- **Requirement**: Extract every record, keeping each one exactly as it is.

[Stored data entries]
+++
Approximate values from a learned model for real and hypothetical materials

1. monolayer α-In2Se3 (tetrahedral In down) on Fe(110): ML-r2SCAN+rVV10 rigid work of separation 3.77 J/m2
2. VS2–1L MoSSe (S side down) interface: ML-r2SCAN+rVV10 rigid work of separation 0.34 J/m2
3. monolayer HfS2 on Tl(10-10): ML-r2SCAN+rVV10 rigid work of separation 0.50 J/m2
4. Ca2N–1L WSSe (S side down) interface: ML-r2SCAN+rVV10 rigid work of separation 1.66 J/m2
5. Rh(110)–1L InSe interface: ML-r2SCAN+rVV10 rigid work of separation 1.97 J/m2
6. monolayer HfS2 on TiSe2: ML-r2SCAN+rVV10 rigid work of separation 0.26 J/m2
7. monolayer BiOI on As(0001): ML-r2SCAN+rVV10 rigid work of separation 0.23 J/m2
8. Cu(100)–1L TiS3 interface: ML-r2SCAN+rVV10 rigid work of separation 1.55 J/m2
9. monolayer PtSe2 on VTe2: ML-r2SCAN+rVV10 rigid work of separation 0.29 J/m2
10. Cu(110)–1L SnS interface: ML-r2SCAN+rVV10 rigid work of separation 1.42 J/m2
11. Cd(0001)–1L HfSe2 interface: ML-r2SCAN+rVV10 rigid work of separation 0.52 J/m2
12. monolayer SnS on Hf(10-10): ML-r2SCAN+rVV10 rigid work of separation 4.67 J/m2
13. Pd(100)–1L BiOCl interface: ML-r2SCAN+rVV10 rigid work of separation 0.77 J/m2
14. monolayer SnSe2 on Pt(100): ML-r2SCAN+rVV10 rigid work of separation 3.19 J/m2
15. Ta(111)–1L ZrNCl interface: ML-r2SCAN+rVV10 rigid work of separation 0.99 J/m2
16. Hf(10-10)–1L GaSe interface: ML-r2SCAN+rVV10 rigid work of separation 5.00 J/m2
17. CuZn(110)–1L ZrSe2 interface: ML-r2SCAN+rVV10 rigid work of separation 0.69 J/m2
18. Zn(0001)–1L ZrS3 interface: ML-r2SCAN+rVV10 rigid work of separation 0.42 J/m2
19. PtTe–1L PbI2 interface: ML-r2SCAN+rVV10 rigid work of separation 0.22 J/m2
20. Pt(110)–1L InSe interface: ML-r2SCAN+rVV10 rigid work of separation 1.31 J/m2
21. Sc(10-10)–1L WS2 interface: ML-r2SCAN+rVV10 rigid work of separation 2.11 J/m2
22. monolayer MoSe2 on PdBi2: ML-r2SCAN+rVV10 rigid work of separation 0.36 J/m2
23. Co(10-10)–1L SnS2 interface: ML-r2SCAN+rVV10 rigid work of separation 5.77 J/m2
24. monolayer GaTe on Cd(0001): ML-r2SCAN+rVV10 rigid work of separation 0.35 J/m2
+++
- **Answer to this problem**:
Approximate values from a learned model for real and hypothetical materials

1. monolayer α-In2Se3 (tetrahedral In down) on Fe(110): ML-r2SCAN+rVV10 rigid work of separation 3.77 J/m2
2. VS2–1L MoSSe (S side down) interface: ML-r2SCAN+rVV10 rigid work of separation 0.34 J/m2
3. monolayer HfS2 on Tl(10-10): ML-r2SCAN+rVV10 rigid work of separation 0.50 J/m2
4. Ca2N–1L WSSe (S side down) interface: ML-r2SCAN+rVV10 rigid work of separation 1.66 J/m2
5. Rh(110)–1L InSe interface: ML-r2SCAN+rVV10 rigid work of separation 1.97 J/m2
6. monolayer HfS2 on TiSe2: ML-r2SCAN+rVV10 rigid work of separation 0.26 J/m2
7. monolayer BiOI on As(0001): ML-r2SCAN+rVV10 rigid work of separation 0.23 J/m2
8. Cu(100)–1L TiS3 interface: ML-r2SCAN+rVV10 rigid work of separation 1.55 J/m2
9. monolayer PtSe2 on VTe2: ML-r2SCAN+rVV10 rigid work of separation 0.29 J/m2
10. Cu(110)–1L SnS interface: ML-r2SCAN+rVV10 rigid work of separation 1.42 J/m2
11. Cd(0001)–1L HfSe2 interface: ML-r2SCAN+rVV10 rigid work of separation 0.52 J/m2
12. monolayer SnS on Hf(10-10): ML-r2SCAN+rVV10 rigid work of separation 4.67 J/m2
13. Pd(100)–1L BiOCl interface: ML-r2SCAN+rVV10 rigid work of separation 0.77 J/m2
14. monolayer SnSe2 on Pt(100): ML-r2SCAN+rVV10 rigid work of separation 3.19 J/m2
15. Ta(111)–1L ZrNCl interface: ML-r2SCAN+rVV10 rigid work of separation 0.99 J/m2
16. Hf(10-10)–1L GaSe interface: ML-r2SCAN+rVV10 rigid work of separation 5.00 J/m2
17. CuZn(110)–1L ZrSe2 interface: ML-r2SCAN+rVV10 rigid work of separation 0.69 J/m2
18. Zn(0001)–1L ZrS3 interface: ML-r2SCAN+rVV10 rigid work of separation 0.42 J/m2
19. PtTe–1L PbI2 interface: ML-r2SCAN+rVV10 rigid work of separation 0.22 J/m2
20. Pt(110)–1L InSe interface: ML-r2SCAN+rVV10 rigid work of separation 1.31 J/m2
21. Sc(10-10)–1L WS2 interface: ML-r2SCAN+rVV10 rigid work of separation 2.11 J/m2
22. monolayer MoSe2 on PdBi2: ML-r2SCAN+rVV10 rigid work of separation 0.36 J/m2
23. Co(10-10)–1L SnS2 interface: ML-r2SCAN+rVV10 rigid work of separation 5.77 J/m2
24. monolayer GaTe on Cd(0001): ML-r2SCAN+rVV10 rigid work of separation 0.35 J/m2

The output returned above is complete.